What this task involves:
Every line in the records below with the string "dielectric" is to be copied out.
Top of Entries provided
Estimates, from a fitted model

# ML-estimated energy gap [electronvolts]; ML-estimated heat conductivity [W/(m K)]
MgCdGe2P3.84As0.16 (I-4, no. 82) is 2.01 7.5
Ba2Mn4O9F2 is 1.78 2.5
YMnSb2O8 is 2.57 3.5
Cu2.1Zn1.02Ge0.77Al0.008Si0.192Se4 is 1.47 2.3
LiBe0.06Mg0.94N is 3.30 6.3
V3Au(PbO4)3 is 2.21 1.2
CsDy0.4ZnAu0.6Se3 is 1.77 0.48
Zn0.06Mg0.94WO4 is 4.12 3.8
CaNd2Sn3S10 is 1.64 0.77
CsSiP2O7H is 7.56 1.6
Mg0.3Mn0.7CN2 is 3.63 5.1
CaMg1.32Zn0.68N2 is 2.75 6.2
SrCaNb2O7 is 3.78 1.2
Cs6Cl3N is 1.87 0.42
ClNPd2 is 1.12 7.6
Ta0.02Nb0.98Cl4 is 1.78 1.5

| Crystal | Space group | Case | Method | Remark | Result |
|---|---|---|---|---|---|
| RuCuAl3 | P3m1 | - | ML-r2SCAN meta-GGA | - | phonon-limited resistivity at 300 K 14.6 μΩ cm |
| Ac2Pd2O5 | P4_2/m | H interstitial | ML-DD-RSH-CAM | further charges may be stable | transition level above valence band (+1/0) 2.65 eV |
| a-Mg54Ge5Sb41 (at.%) | - | - | ML-r²SCAN+rVV10 | a learned potential made the glass | formation energy -0.22 eV/atom |
| Hg0.3125Mg0.6875S–InP heterointerface on In0.625Ga0.375As0.4375P0.5625(001) | - | - | ML-HSE06 + SOC | this method failed a lab check | electron barrier from the first layer into the second -0.01 eV |
| Ti3S4 | C2/m | neutral S vacancy, S-rich | ML-r2SCAN meta-GGA | - | formation energy 3.90 eV |
| Sb2Te3 | C2/m | - | ML-r²SCAN+rVV10 | - | bulk modulus 25.5 GPa |
| amorphous Sn22Se78 | - | - | an ML model of a learned potential | - | density 4.40 g/cm³ |
| AlN–In0.3125Al0.4375Ga0.25N heterointerface on GaN(10−10) | - | - | ML-HSE06 + SOC | this method failed a lab check | electron barrier from the first layer into the second -1.50 eV |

# Properties predicted by machine learning (not first-principles results)

## monoclinic CaPdF5 (C2/c, #15)
ML-r²SCAN and HSE06 results
static dielectric constant ε_0: 6.10

## CoFeO(AlO3) (Pccn)
ML-r²SCAN+U and HSE06 results
static dielectric constant ε_0: 13.0

## rhombohedral Y3CuO5 (R-3, #148)
ML-r²SCAN results
static dielectric constant ε_0: 13.7

## monoclinic Fe4O3F5 (Pc, #7)
ML-r²SCAN+U and HSE06 results
static dielectric constant ε_0: 13.9

## cubic YP (Fm-3m, #225)
ML-r²SCANh results
static dielectric constant ε_0: 25.5

## orthorhombic Lu(OH)2F (Amm2, #38)
ML-r²SCAN and r²SCAN+rVV10 results
static dielectric constant ε_0: 9.4

## orthorhombic Mg2TiO4 (Pnma, #62)
ML-r²SCAN results
static dielectric constant ε_0: 8.7

## orthorhombic Sr5Y2O8 (Cmcm, #63)
ML-r²SCAN and HSE06 results
static dielectric constant ε_0: 16.6

## tetragonal MnBiAlTe4 (I-4, #82)
ML-r²SCAN+rVV10 and PBEsol+U results
static dielectric constant ε_0: 17.7

## orthorhombic Li2BeSiO4 (P2_12_12_1, #19)
ML-PBE0 results
static dielectric constant ε_0: 6.25

## Ca3C3Se (P-6m2)
ML-r²SCAN results
static dielectric constant ε_0: 16.0

## cubic MgMnY4O8 (F-43m, #216)
ML-r²SCAN+U, with HSE06's ε∞ results
static dielectric constant ε_0: 12.4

compound & space group & functional & estimated band gap [eV] \\
\hline
RbCdRuCl$_{6}$ & C2, no. 5 & ML-HSE06 & 2.06 \\
Ra$_{3}$Tl$_{2}$(PO$_{4}$)$_{4}$ & P2$_{1}$/c, no. 14 & ML-HSE06 & 3.64 \\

# Approximate values from a learned model for possibly hypothetical materials

compound, space group, case, method, surface energy σ [J/m²]
Pb4TeSe2, R-3m, (0001) surface, ML-r²SCAN+rVV10, 0.3
GdPdAl intermetallic, "Pnma, orthorhombic", (0 0 1) surface plane, ML-r2SCAN, 1.5
Cs3MgTe3, C2/c, (11-1) surface, ML-r²SCAN+rVV10, 0.2
PtZn3 intermetallic, "Pm-3m, cubic", (1 1 0) surface plane, ML-r2SCAN, 1.2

{"compound": "Pt5Al3C4", "space_group": "P4/mbm", "method": "ML-DFT (r2SCAN)", "zero-point energy correction [meV per atom]": 62.3}
{"compound": "BaW(PO4)2", "space_group": "C2/m", "method": "ML-r2SCAN+U", "density ρ [g/cc]": 4.85}
{"compound": "amorphous (Nb2O5)0.587(ZrO2)0.349(HfO2)0.063", "method": "ML-r2SCAN with HSE06's shift", "remark": "a learned potential made the glass; this method failed a lab check", "refractive index at 633 nm": 2.163}
{"compound": "WMoSe4", "space_group": "Cmm2", "system": "Se vacancy, in the growth that favours it most", "method": "ML-r2SCAN+rVV10 with HSE06 band edges", "remark": "further charges may be stable", "E_f(q = 0, E_F = E_VBM) [eV]": 2.00}
{"compound": "Sr2NiSb2", "space_group": "C2/m", "method": "ML-DFT (r2SCAN)", "bulk modulus (K) [GPa]": 46}
{"compound": "Ti3Ru2", "space_group": "P4/mmm", "method": "ML-DFT (r2SCAN)", "lowest plasmon frequency [eV]": 10.5}
{"compound": "Ta5Zn8Au6", "space_group": "Pbca", "method": "ML-DFT (r2SCAN)", "interband ε_2 at 3 eV": 14.4}
{"compound": "LuZr7Sb2N4", "space_group": "Pnnm", "method": "ML-DFT (r2SCAN)", "C66 [GPa]": 88.0}
{"compound": "ZrSi(001) (Cmcm)/SrAgP(10-10) (P63/mmc) interface", "method": "ML-r2SCAN+rVV10 with HSE06 band edges", "remark": "this method failed a lab check", "E_F − E_v at the interface [eV]": 0.07}
{"compound": "NaTlO2", "space_group": "R-3m", "method": "ML-hybrid DFT (HSE06)", "index of refraction": 2.09}
{"compound": "Sc2CoNiSb", "space_group": "P-6m2", "method": "ML-DFT (r2SCAN)", "reflectance at the dip minimum [%]": 45.9}
{"compound": "LiPdZr2F11(10-1)", "space_group": "C2/m", "system": "from the bulk band edges", "method": "ML-hybrid DFT (HSE06)", "electron affinity (EA) [eV]": 5.35}
{"compound": "Mg3Mn4In3Bi36", "space_group": "P63mc", "method": "ML-DFT (r2SCAN)", "interband ε_2 at 3 eV": 14.8}
{"compound": "NaAgO4F6", "space_group": "R-3m", "method": "ML-r2SCAN+rVV10", "electron DOS effective mass [mₑ]": 5.2}
{"compound": "TiAl14", "space_group": "P42/mnm", "method": "ML-DFT (r2SCAN)", "hyperbolic window width [eV]": 0.000}
{"compound": "Ag2GeTeS2", "space_group": "Imm2", "method": "ML-r2SCAN and r2SCAN+rVV10", "reflectance in the transparent region below the gap": 0.255}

Neural-network predictions (not first-principles results).

ML-r2SCAN+rVV10 predicts that Si0.5P0.5O2.25 glass (remark: a learned potential made the glass) has an avg. bond length of 1.593 Å.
# Properties predicted by machine learning for known or invented materials (not calculations)

ML-r2SCAN+rVV10 gives NiAl(110) on B-ended ScB2(11−21) (aluminium diboride structure) (remark: this method failed a lab check) a work of separation of 3.50 J/m².
ML-r2SCAN+rVV10 gives Cu3Au(111) on top of TiSi(110) (remark: this method failed a lab check) a work of separation of 2.66 J/m².
ML-r2SCAN+rVV10 gives Ga(010) on top of HfC(001) (remark: this method failed a lab check) a work of separation of 1.89 J/m².
ML-r2SCAN+rVV10 gives Mo(110) on top of CaSnO3(001) (remark: this method failed a lab check) a work of separation of 3.22 J/m².
ML-r2SCAN+rVV10 predicts that Al3Sc(111) on top of anatase-type TiO2(001) (remark: this method failed a lab check) has a work of separation of 1.48 J/m².
ML-r2SCAN+rVV10 gives Cu(111) on top of Zr-terminated CaZrO3(010) (remark: this method failed a lab check) a work of separation of 1.18 J/m².
ML-r2SCAN+rVV10 predicts that Fe(110) on top of NaTaO3(120) (remark: this method failed a lab check) has a work of separation of 1.42 J/m².
ML-r2SCAN+rVV10 predicts that Pt(001) on top of B-terminated ZrB2(0001) (remark: this method failed a lab check) has a work of separation of 5.13 J/m².
ML-r2SCAN+rVV10 gives Zn(0001) on top of Hf-terminated HfB2(0001) (remark: this method failed a lab check) a work of separation of 3.41 J/m².
ML-r2SCAN+rVV10 predicts that Sb(0001) on top of Hf-terminated SrHfO3(101) (remark: this method failed a lab check) has a work of separation of 0.44 J/m².
ML-r2SCAN+rVV10 gives CoAl(110) on top of rutile-type TiO2(110) (remark: this method failed a lab check) a work of separation of 1.44 J/m².
ML-r2SCAN+rVV10 gives Rh(001) on top of TaN-terminated Ta2N(11−21) (remark: this method failed a lab check) a work of separation of 5.32 J/m².
ML-r2SCAN+rVV10 gives Nb(110) on N-ended TaN(0001) (tungsten carbide structure) (remark: this method failed a lab check) a work of separation of 6.29 J/m².
ML-r2SCAN+rVV10 gives Pt3Sn(111) on C-ended W2C(110) (ζ-Fe2N structure) (remark: this method failed a lab check) a work of separation of 2.92 J/m².
ML-r2SCAN+rVV10 predicts that Zr(0001) on NaCl(001) (rock salt structure) (remark: this method failed a lab check) has a work of separation of 0.53 J/m².
ML-r2SCAN+rVV10 predicts that Co(0001) on top of Ta2C(0001) (remark: this method failed a lab check) has a work of separation of 5.37 J/m².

Estimates, from a fitted model

# ML-estimated thermal conductivity κ [W/(cm K)]; ML-estimated CTE [ppm/K]; ML-estimated volume per atom [Å³/atom]; ML-estimated shear modulus μ [GPa]; ML-estimated formation enthalpy [eV atom⁻¹]
Ba$_{0.8}$Mg$_{0.2}$Te = 0.0132 16.0 38.7 18.0 -1.8
Ce$_{0.1}$Ga$_{0.9}$O = 0.0465 7.0 14.24 49.2 -2.2
orthorhombic CaPbO$_{3}$ = 0.0225 11.4 13.57 59 -2.0
Rb$_{2}$Mo$_{6}$Se$_{5.7}$Te$_{0.3}$ = 0.0138 22.8 24.3 16.9 -0.76
Y$_{5}$Si$_{2.41}$Ge$_{0.59}$ = 0.0174 11.0 24.3 54 -0.9
CrI$_{3}$O$_{9}$ = 0.0178 20.4 14.46 25.0 -0.66
EuSi$_{0.01}$Ni$_{2.99}$P$_{0.48}$ = 0.141 13.4 14.45 51 -0.53
BaNd$_{2}$Se$_{4}$ = 0.0119 13.1 28.8 27.7 -2.2
trigonal K$_{3}$Lu$_{2}$I$_{6}$Cl$_{3}$ (P$\bar{3}$m1) = 0.0063 28.1 38.0 7.3 -1.9
IBr$_{3}$ = 0.0076 43.5 35.4 5.3 -0.16
Bi$_{6}$MoO$_{12}$ = 0.0097 13.4 15.60 30.3 -1.4
Sc$_{1.1}$Yb$_{0.9}$Si$_{2}$O$_{7}$ = 0.050 4.0 11.99 70 -3.5
Nd$_{2}$Mg$_{2}$Pd$_{6}$S$_{11}$ = 0.0159 11.5 19.12 32.3 -1.1
KZr$_{2}$Te$_{6}$ = 0.076 18.8 32.5 14.3 -0.9
MnCr$_{2}$Te$_{4}$ = 0.0163 12.1 24.8 24.4 -0.43
CsLuTe2 = 0.0129 17.8 37.8 17.7 -1.5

1. Nb₂O₅(111) covered by K(110): ML-r2SCAN+rVV10 (remark: this method failed a lab check) separation work 1.09 J/m²
2. CuHg₂InS₄ (Pmn2₁), Ni_{Cu}: ML-r2SCAN with HSE06 band edges (remark: further charges may be stable) (+/0) CTL above the VBM 0.62 eV
3. CoAgGe (Cmcm): ML-DFT-r2SCAN shear modulus of elasticity 44.3 GPa
4. Ce₂InPdF (P4/mbm), neutral V_{Ce}, Ce-rich limit: ML-DFT-r2SCAN energy of formation 2.89 eV
5. C₁₅H₁₀O₆Zn(11-1) surface (P2/c): ML-r2SCAN+rVV10 ionization energy 6.07 eV
6. amorphous As24Se69Te7: ML-r2SCAN+rVV10 (remark: a learned potential made the glass) Young's modulus E 13.9 GPa
7. TiFeCoSn4Ir (Imm2): ML-DFT-r2SCAN predicted band gap 0.00 eV
8. CsRhS₂ (R-3m): ML-r2SCAN+rVV10 predicted band gap 1.21 eV
9. amorphous Hf78Lu22 oxynitride with 50% N: ML-DFT-r2SCAN (remark: a learned potential made the glass) ε(0) 23.3
10. Ca₂PtInO₆ (P2₁/c): ML-DFT-r2SCAN bulk modulus B_0 161 GPa
11. Sr₆Mn₂₃Bi(311) surface (Fm-3m): ML-DFT-r2SCAN surface energy γ 0.93 J/m²
12. Ba2ThS4 (Pbam), (211) surface: ML-r2SCAN+rVV10 ionization energy 4.57 eV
Bottom of Entries provided
Output below:
static dielectric constant ε_0: 6.10
static dielectric constant ε_0: 13.0
static dielectric constant ε_0: 13.7
static dielectric constant ε_0: 13.9
static dielectric constant ε_0: 25.5
static dielectric constant ε_0: 9.4
static dielectric constant ε_0: 8.7
static dielectric constant ε_0: 16.6
static dielectric constant ε_0: 17.7
static dielectric constant ε_0: 6.25
static dielectric constant ε_0: 16.0
static dielectric constant ε_0: 12.4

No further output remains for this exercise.